**EXERCISE**
There is one span to output from the data below: the lines starting at the line with "trigonal Ti6O(0001) deposited" and ending at the line with "monoclinic Ni3Sn4(20-1) deposited". Output it exactly, ends included, nothing more.

DATASET RECORDS below:

Surrogate-model predictions for known or invented materials.

[ML-HSE06 + SOC] germanium/Al0.625Ga0.375As heterojunction (substrate: Si0.84375Ge0.15625(001)) (remark: this method failed a lab check): valence band offset of Ge with respect to Al0.625Ga0.375As = 0.99 eV
[an ML model of a learned potential] amorphous TiO2-GeO2 (33 mol% GeO2, balance TiO2): dens. = 3.98 g/cc
[ML-DFT-r2SCAN] LiBO2 (No. 166), Li_B–B_Li double antisite, charge: 0: E_f (close antisite pair) = 2.75 eV
[ML-DFT-r2SCAN] Y3Mg electrode on hafnium silicate (remark: a learned potential made the glass; this method failed a lab check): gate electrode EWF = 3.68 eV
[ML-r²SCAN+rVV10] Ti2CCl2/single-layer germanium monosulfide contact: unrelaxed work of adhesion = 0.25 J m⁻²
[ML-r²SCAN+rVV10] Mg4HgCd4S9 (No. 156): shear modulus = 17.1 GPa
[ML-r²SCAN+rVV10 with HSE06 band edges] silver (100)/single-layer hafnium disulfide contact (remark: this method failed a lab check): electron Schottky barrier = 0.25 eV
[ML-r²SCAN on a learned potential's paths] Sc5TiNi5Au (P4/mmm), Ni migration by the vacancy mechanism, path: the easiest: migration barrier = 1.04 eV
[an ML model of a dielectric-dependent hybrid + SOC] β-In0.5Ga1.5O3/β-Al0.75In0.25GaO3 heterojunction (substrate: β-Ga2O3(001)) (remark: this method failed a lab check): conduction band offset of β-Al0.75In0.25GaO3 with respect to β-In0.5Ga1.5O3 = 0.78 eV
[ML-r²SCAN+rVV10 with HSE06 band edges] Sr2PdO3 (001) (Immm)/hafnium disulfide (0001) (P-3m1) heterostructure, coincidence cell 2: valence band offset of Sr2PdO3 with respect to HfS2 = 0.58 eV
[ML-DFT-HSE06] InGe3N5(010) surface (No. 7), from the bulk band edges: valence band maximum below the vacuum level = 6.49 eV
[ML-r²SCAN with hybrid band edges] lanthanum gallate/gallium nitride stack (remark: a learned potential made the glass; this method failed a lab check): conduction-band offset ΔE_c (LaGaO3 minus GaN) = 1.30 eV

Estimates, from a fitted model

Columns: ML-estimated thermal conductivity [W m⁻¹ K⁻¹]; ML-estimated formation enthalpy [eV per atom]; ML-estimated mean atomic volume [Å³ per atom]; ML-estimated Young's modulus [gigapascals]
Nd1 O1 Se1 Zn1 = 2.48 -2.29 18.99 100
Ba3 Ca2 S6 Se2 Sn3 = 0.67 -1.66 28.0 61
B3 Ba4 Gd1 O10 = 1.52 -3.20 15.16 90
Ag1 Bi1 Mg1 = 12.7 -0.17 24.0 55
Cd1 Fe1 K1 Se3 = 1.28 -0.79 27.9 30
CsY0.45Yb0.55F4 = 1.61 -3.92 18.51 58
LuCuSe2 = 1.67 -1.33 22.6 74
Na0.9Ag0.1F = 2.93 -2.75 13.05 61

Neural-network predictions for possibly hypothetical materials (not calculations).

Crystal  Theory  Valence band offset ΔEv (positive if lower in ZnSiAs2) [eV]
monoclinic Ca3V2O8(11-2)/tetragonal ZnSiAs2(100) heterojunction  ML-r²SCAN+rVV10 with HSE06 band edges  -3.7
Values estimated by a neural network for known or invented materials (not calculations):

| compound | symmetry | method | remark | estimated bandgap energy [eV] |
|---|---|---|---|---|
| Ca<sub>3</sub>C<sub>3</sub>Te | Cmcm, No. 63 | ML-HSE06 | - | 1.35 |
| sodium thallium gallium telluride NaTl<sub>3</sub>Ga<sub>4</sub>Te<sub>8</sub> | P-4, No. 81 | ML-HSE06 | - | 1.54 |
| ZCTC (CdZn(SCN)<sub>4</sub>) | P2<sub>1</sub>, No. 4 | ML-HSE06 | - | 4.41 |
| chromium hafnium telluride CrHf<sub>3</sub>Te<sub>8</sub> | R-3m, No. 166 | ML-HSE06 | - | 0.00 |
| intermetallic Ba<sub>2</sub>CaSn<sub>2</sub>Fe<sub>4</sub> | C2/m, No. 12 | ML-HSE06 | - | 0.00 |
| cesium praseodymium magnesium hydride Cs<sub>3</sub>Pr<sub>2</sub>Mg<sub>3</sub>H<sub>15</sub> | Pmmn, No. 59 | ML-HSE06 | 4f levels left out | 3.21 |
| Bi3Hg4O4 | P312 | ML-HSE06 | - | 0.00 |
| BaPmSmSiS<sub>3</sub>O<sub>3</sub> | P2<sub>1</sub>/c, No. 14 | ML-DD-RSH-CAM | 4f levels left out | 4.55 |
| tantalum niobium bismuth oxide Ta<sub>3</sub>Nb<sub>2</sub>BiO<sub>15</sub> | Pbca, No. 61 | ML-HSE06 | - | 2.88 |
| AgBi8Mo7Se14S15 | R3 | ML-HSE06 | - | 0.17 |
| lead palladium oxide Pb<sub>3</sub>PdO<sub>5</sub> | P2<sub>1</sub>, No. 4 | ML-HSE06 | - | 1.98 |
| Ca2Cu4Sn2Se7S | P-1 | ML-HSE06 | - | 1.24 |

Estimates, from a fitted model

The room-temperature ML-estimated fundamental gap in LaSrAgS2O is 3.0 electron volts.
OK so Ca4 Li2 N5 Ta1 has an ML-estimated band gap of 3.12 electronvolts.
-- ML-estimated band gap of Sr1.5Ba0.5IrO4 is 0.03 electronvolts
Parameter used for Al0.95Au0.05I3 — ML-estimated band gap: 3.7 eV
We note that H4Cl3Se4Br4Te4 has an ML-estimated fundamental gap of 1.7 electron-volts.
At 300 K, CrBr2.7Cl0.3 has an ML-estimated forbidden gap of 1.44 eV.
Key facts about In0.3Ga0.83As0.7P0.17
• ML-estimated band gap energy: 2.1 eV
Assume the ML-estimated band gap of Ag3 B3 O9 Y2 is 4.16 electron volts.
IIRC the ML-estimated band gap E_g of Cu0.81Hg0.19Sc2Se4 is around 0.73 eV.
Figure 3. Structure of Be2 O7 Ti1 Yb2, whose ML-estimated band-gap energy is 4.36 eV.
Figure 3. Structure of Al1 Ba1 H1 Sn1, whose ML-estimated band gap is 0.33 eV.
Take the ML-estimated band gap of Cd0.9Ga0.1O (Fm-3m) to be 2.82 eV.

ML-r2SCAN+rVV10 with HSE06 band edges gives Pt(111) on top of BaS₃(001) (remark: this method failed a lab check) an electron injection barrier of 1.12 eV. ML-r2SCAN+rVV10 with HSE06 band edges predicts that Tc(0001) on top of Y₂Ti₂O₇(110) (remark: this method failed a lab check) has an electron injection barrier of 0.71 eV. ML-r2SCAN+rVV10 with HSE06 band edges predicts that cubic NbN(100) on top of ScAlN₂(100) [wurtzite (11-20)] (remark: this method failed a lab check) has an electron injection barrier of 1.73 eV. ML-r2SCAN+rVV10 with HSE06 band edges predicts that W₂C(010) on top of Ca₂SiO₄(100) (remark: this method failed a lab check) has an electron injection barrier of 1.63 eV.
compound & space group & case & method & result \\
\hline
As16 Ca11 Si9 & P1 & (001) slab & ML-r2SCAN+rVV10 & E_surf 0.80 J/m^2 \\
Ba1 Nb2 O7 Tl2 & C2/m & - & ML-r2SCAN+U and HSE06 & ε(0) 75 \\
ML-DFT (r2SCAN) gives amorphous Si48Sr27Sc19Y6 oxide (remark: a learned potential made the glass) a formation energy per atom (ΔE$_{f}$) of -3.3 eV per atom.

ML-r2SCAN+rVV10 with HSE06 band edges gives In(101) on MgSiN2(100) (β-NaFeO2 structure) a Schottky barrier to the conduction band of 3.1 eV.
A fitted model's guesses (not first-principles results).

Within ML-r2SCAN, monoclinic Ga3AlO4F4 (No. 5) is found to have a predicted E_g of 4.09 eV.
The (10-10) surface of NaBiTc2O6 (R32) (from the bulk band edges) was studied in ML-HSE06, where its IP equals 5.39 eV.
Within ML-r2SCAN with HSE06 band edges, Sr incorporated on the Ag sublattice (Sr_Ag) in trigonal Ag2GaAlO4 (No. 164) (remark: further charges may be stable) is found to have a (0/+) defect level above the top of the valence band of 2.40 eV.
Migration of the Ga interstitial in rhombohedral Ga2S3 (gallium sesquisulfide) (No. 166) (ion charge: 2, path: the easiest) was studied in ML-HSE06 on a learned potential's paths, where its activation energy for migration equals 0.94 eV.
Within ML-HSE06, amorphous Sb15As9Te9Se67 (remark: a learned potential made the glass) is found to have a predicted E_gap (excl. tail states) of 1.62 eV.
A neutral O vacancy in Tl2CaO2 (P-3m1) (O-rich) was studied in ML-r2SCAN, where its defect formation energy equals 4.08 eV.
A (110) slab of monoclinic LiLaSe2 (No. 14) (from the bulk band edges) was studied in ML-r2SCAN+rVV10, where its IP equals 5.14 eV.
monoclinic Mg2PPdAuF12 (No. 5) was studied in ML-r2SCAN, where its hole mass equals 11.3 m_0.
monoclinic Cu24Ti3IrMo4Se32 (No. 8) was studied in ML-r2SCAN, where its modulus of rigidity (G) equals 18.2 GPa.
Within ML-r2SCAN, Ba6Y2Fe9Bi3Te4 (P4mm) is found to have a bulk resistivity at room temperature of 118 μΩ·cm.
monoclinic Zn4Te3S (No. 4) was studied in ML-r2SCAN+rVV10, where its predicted E_g equals 1.78 eV.
monoclinic IrSbS (No. 14) was studied in ML-r2SCAN, where its static ε_r equals 19.2.
Within ML-r2SCAN, Te2O5(SeO4) (P-1) is found to have an ε_∞ (r2SCAN) of 4.15.
A (103) slab of tetragonal Fe4Mn (No. 139) was studied in ML-r2SCAN, where its surface energy equals 2.34 J m-2.
crystalline Al3Os on Al2O3, with 7 interfacial O atoms per nm² was studied in ML-r2SCAN (remark: a learned potential made the glass; this method failed a lab check), where its EWF equals 3.67 eV.
Within ML-HSEsol, orthorhombic LiMg2AlS4 (No. 31) is found to have an optical dielectric constant of 3.80.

Estimates, from a fitted model

# ML-estimated band gap energy [electronvolts]; ML-estimated indentation hardness [GPa]; ML-estimated melting point [K]; ML-estimated highest zone-center phonon frequency [cm⁻¹]
Mg0.06Zn0.94F2 is 8.1 3.1 1200 540
Br6Cs2InNa (#225) is 3.5 0.8 883 210
EuZrS1.2Te1.8 (#62) is 0.64 2.3 1531 290
P-3c1 Ho0.96Eu0.04H3 is 2.4 6.4 1320 1600
Zn0.45Pd0.0005O1.5495 is 3.2 3.4 765 1100
Cd0.85Mg0.15Cl2 is 5.7 0.59 834 290
BiBrCoO2 is 2.4 2.5 1151 600
Rb2TeBr0.6I5.4 is 1.4 0.70 776 170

formula  method  remark  n-type SBH [eV]
trigonal Ti6O(0001) deposited on cubic C(110), coincidence cell 3  ML-r2SCAN+rVV10 with HSE06 band edges  this method failed a lab check  4.43
tetragonal Sn(110) deposited on cubic MgAl2O4(111), coincidence cell 2  ML-r2SCAN+rVV10 with HSE06 band edges  this method failed a lab check  3.41
monoclinic Ni3Sn4(20-1) deposited on tetragonal BaTe2(100)  ML-r2SCAN+rVV10 with HSE06 band edges  this method failed a lab check  0.92
monoclinic TaSe3(001) deposited on rhombohedral Bi2Se3(0001)  ML-r2SCAN+rVV10 with HSE06 band edges  this method failed a lab check  -0.28
hexagonal Co(10-10) deposited on cubic AlP(110)  ML-r2SCAN+rVV10 with HSE06 band edges  this method failed a lab check  0.65
L12 ScRh3(111) deposited on cubic C(100)  ML-r2SCAN+rVV10 with HSE06 band edges  this method failed a lab check  4.35
fcc Co(110) deposited on tetragonal CuGaSe2(101)  ML-r2SCAN+rVV10 with HSE06 band edges  this method failed a lab check  0.65
Pm-3m HfRu(111) on P4/nmm LaSF(001)  ML-r2SCAN+rVV10 with HSE06 band edges  this method failed a lab check  -0.17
Estimates, from a fitted model

Update: Cu$_{0.9}$Ag$_{0.1}$I (No. 216) ML-estimated E_g is 2.40 electron volts.
Update: Cs$_2$Dy$_{0.8}$AgBi$_{0.2}$Br$_6$ (No. 225) ML-estimated E_g is 4.31 electron volts.
Update: Ca$_6$Ga$_4$Cu$_3$Cl$_6$O$_{12}$ ML-estimated E_g is 2.70 electron volts.
Update: KAg2BiSe3 ML-estimated E_g is 0.71 electron volts.
Update: Ga$_{0.796}$Al$_{0.204}$As$_{0.2}$Sb$_{0.8}$ ML-estimated E_g is 1.20 electron volts.
Update: YbH$_6$S$_2$NO$_9$ ML-estimated E_g is 3.54 electron volts.
Update: CsDyCdHgSe$_4$ ML-estimated E_g is 2.43 electron volts.
Update: Ba2ZnO2Br2 (I4/mmm) ML-estimated E_g is 3.97 electron volts.
Update: MgPb2Se14Tb6 ML-estimated E_g is 1.33 electron volts.
Update: Pt0.0194Ba0.9506S2 ML-estimated E_g is 2.31 electron volts.
Update: YWN$_3$ ML-estimated E_g is 1.52 electron volts.
Update: CaYB$_3$O$_7$ (No. 4) ML-estimated E_g is 7.36 electron volts.
Update: Te$_{1.76}$WSe$_{0.24}$ ML-estimated E_g is 0.79 electron volts.
Update: In$_{0.34}$Ga$_{1.66}$Ru ML-estimated E_g is 0.17 electron volts.
Update: Cl$_6$Cs$_4$Mn ML-estimated E_g is 4.90 electron volts.
Update: Sr$_3$Dy$_2$P$_4$S$_{16}$ ML-estimated E_g is 3.10 electron volts.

Estimates, from a fitted model

For each compound: ML-estimated atomic volume [Å³ per atom]; ML-estimated Debye temperature Θ_D [K]; ML-estimated formation enthalpy [eV/atom]; ML-estimated thermal conductivity k [W/m·K]; ML-estimated CTE [10⁻⁶/K]
Ba11 Ge4 N6 | 28, 190, -0.72, 0.95, 16.0
Ba2 Ca1 In2 O6 | 16.2, 330, -2.5, 2.32, 12.5
H1 K3 O2 | 18.1, 270, -1.5, 2.16, 26.9
Ca1 F4 K2 Na1 | 17.2, 360, -3.1, 5.8, 30.3
YbFe4Ga3O10 | 11.2, 460, -2.1, 4.83, 7.2
C4 Cd1 Hg1 O4 S4 | 19.0, 190, -0.60, 1.39, 20.0
Cl1 F6 K3 (P2₁/c, no. 14) | 17.5, 230, -2.1, 0.88, 40.5
Pd3 Si1 Tb1 | 16.6, 260, -0.9, 12.2, 12.2
Zr0.06Ti1.94AlC0.44N0.44 | 13.7, 700, -0.9, 28.5, 8.3
Ag1 Li3 O4 Si1 | 10.6, 490, -2.3, 2.24, 13.9
Ge1 K1 Se4 Yb1 | 28, 170, -1.2, 0.95, 18.7
B5 O15 Sr3 Y3 | 12.3, 480, -3.3, 2.70, 9.4
Er1 Mg2 Mn1 | 22, 280, -0.04, 16.2, 16.4
Cs1 F6 K1 Sn1 | 18.0, 210, -3.0, 1.55, 27.9
Cs2TaGe2O9 | 17.5, 300, -2.2, 1.35, 12.5
Cd₂H₁₈C₃I₇N₉ | 16.8, 160, -0.29, 0.86, 27.2
Tm5Ta5O17 | 12.3, 390, -3.4, 2.43, 7.7
I22 Mo5 O4 | 34, 110, -0.50, 0.80, 29.1
Al1 Cs1 O12 V4 | 15.6, 380, -2.5, 2.16, 9.5
Cl2 H4 Mo1 O4 | 13.7, 240, -1.2, 1.70, 29.1
ErNa3As2 | 23, 280, -0.9, 1.88, 22.9
I2 O3 Ru2 Te1 | 21, 200, -0.79, 2.87, 13.5
Cu₀.₁₈HfSe₁.₉₆S₀.₀₄ | 24, 210, -1.4, 1.26, 10.0
In3 Li8 P6 Rb1 | 19.2, 390, -0.69, 2.86, 18.0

End of DATASET RECORDS.

**SOLUTION FOR THIS EXERCISE**
trigonal Ti6O(0001) deposited on cubic C(110), coincidence cell 3  ML-r2SCAN+rVV10 with HSE06 band edges  this method failed a lab check  4.43
tetragonal Sn(110) deposited on cubic MgAl2O4(111), coincidence cell 2  ML-r2SCAN+rVV10 with HSE06 band edges  this method failed a lab check  3.41
monoclinic Ni3Sn4(20-1) deposited on tetragonal BaTe2(100)  ML-r2SCAN+rVV10 with HSE06 band edges  this method failed a lab check  0.92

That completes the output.